From the entries below, give the number of lines where the word "heterojunction" occurs, and nothing else.

◆ Collected data entries
_ _ _ _ _

AlReCl7 (Pc, monoclinic) by ML-r2SCAN+rVV10 -> formation energy -1.3 eV/atom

Approximate values from a learned model for known or invented materials:

[ML-r²SCAN] PtSi3P2 [P1]: conduction-band effective mass = 0.27 m_0
[ML-r²SCAN with HSE06 band edges] Ti3Cu4/AlN(0001) stack (remark: this method failed a lab check): electron injection barrier = 2.8 eV
[ML-DD-RSH-CAM] Cs3IO5 [Cmcm], O-site Ba (Ba_O) (remark: further charges may be stable): (+/0) thermodynamic transition level above the valence band edge = 4.1 eV
[an ML model of a dielectric-dependent hybrid + spin-orbit coupling] SrTi0.5Hf0.5O3/Ca0.5Ba0.5TiO3 heterojunction, (001) orientation, at the in-plane lattice constant of K0.5Na0.5Ta0.25Nb0.75O3 (remark: this method failed a lab check): valence-band edge of SrHf0.5Ti0.5O3 above that of Ba0.5Ca0.5TiO3 = -0.5 eV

Q: What does ML-r2SCAN+rVV10 give for a (102) slab of BaAg2SiS4 (I-42m, No. 121)?
A: The IP is 4.83 eV.

Q: What does ML-HSE06 give for Pb8Ti7GeO32 (Fmm2, No. 42)?
A: The formation enthalpy is -1.84 eV atom⁻¹.

Q: What does ML-r2SCAN+rVV10 give for 2L-Ti2PS2 (remark: this method failed a lab check)?
A: The work of separation W_sep is 0.371 J/m².

Q: What does ML-r²SCAN give for the (0001) surface of Sc4GaAlN2 (P-6m2)?
A: The surface energy per unit area is 1.76 J/m².

Task: estimate the ML-r²SCAN result for the crystalline Ti3Nb–SiO2 interface (remark: a learned potential made the glass).
Answer: unrelaxed W_sep 3.49 J/m²

Q: What does ML-r²SCAN give for MnNb3SiNi2 (P4_1, No. 76)?
A: The Drude plasma energy ħΩ_p is 1.59 eV.

Q: What does ML-r2SCAN+rVV10 give for a (010) slab of POH3 (P2_1/c, No. 14)?
A: The surface energy per unit area is 0.13 J/m².

Task: estimate the ML-r2SCAN+rVV10 result for MnAs2S6 (C2, No. 5) (remark: without LO-TO splitting).
Answer: top zone-centre optical mode 415 cm⁻¹

Task: estimate the ML-r²SCAN result for a PtAl2/AlN (10-10) Schottky junction.
Answer: interface energy 2.03 J/m²

Task: estimate the ML-r2SCAN+rVV10 result for TcGa2Sn (P2_1/c, No. 14) (temperature: 300).
Answer: mean κ_lat at 300 K with no phonon–isotope scattering (r2SCAN phonon BTE) 3.8 W/(m·K)

Task: estimate the ML-HSE06 + SOC result for In0.5Al0.5P/Si0.15625Ge0.84375 on Si(001) (remark: this method failed a lab check).
Answer: valence band offset (In0.5Al0.5P relative to Si0.15625Ge0.84375) -1.17 eV

Q: What does ML-HSE06 + SOC give for the Ge/In0.75Sn0.25 heterojunction on Ge(001) (remark: this method failed a lab check)?
A: The conduction band offset (In0.75Sn0.25 relative to Ge) is -0.19 eV.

## Pd5Te3 (P2), (021) surface
ML-RPBE results
adsorption energy of C by RPBE: 3.76 eV

## monoclinic Al2F4Se (Pc)
ML-r²SCAN+rVV10 results
bulk modulus: 76 GPa

## monoclinic AsRhSe (Cm), at a temperature of 300 K
ML-r²SCAN+rVV10 results
isotopically pure lattice thermal conductivity: 24.7 W/(m K)

## Mg(10-10)/single-layer Bi2Te3
ML-r²SCAN+rVV10 with HSE06 band edges results
remark: this method failed a lab check
electron barrier: -0.89 eV

## orthorhombic bismuth tungsten oxide (Bi2WO6) (Cmce)
ML-r²SCAN+U results
electronic permittivity: 6.60

## monoclinic CaO12P2W2 (P21/c)
ML-DFT (r2SCAN) results
bulk modulus: 65 GPa

## triclinic Ba3Gd3La3NiPb4Te12 (P1)
ML-hybrid DFT (HSE06) results
estimated band gap: 1.06 eV

## InTaO4(−111) with a Pd(111) overlayer
ML-r²SCAN+rVV10 results
remark: this method failed a lab check
work of separation: 1.27 J/m²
Properties predicted by machine learning (not calculations).

tetragonal NiPd2Pt5 (No. 139) by ML-r²SCAN -> plasma energy ħω_p 5.6 eV
columbite-type CaNb2O6(010)/AgBSe2(110) (I-42d) heterojunction by ML-r2SCAN+rVV10 with HSE06 band edges -> valence band offset (CaNb2O6 relative to AgBSe2) -3.3 eV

Properties predicted by machine learning for real and hypothetical materials (not first-principles results).

SrCaMn2Co2Ge4 (P-3m1) / ML-DFT-r2SCAN / plasma frequency: 2.95 eV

1. Pt₂Cu₃Au₃ (No. 12): ML-r2SCAN reflectivity (450 nm) 56 %
2. CaLa2Cu2Al7 (R3m): ML-r2SCAN reflectivity (450 nm) 61 %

_ _ _ _ _

◆ Output for this exercise
3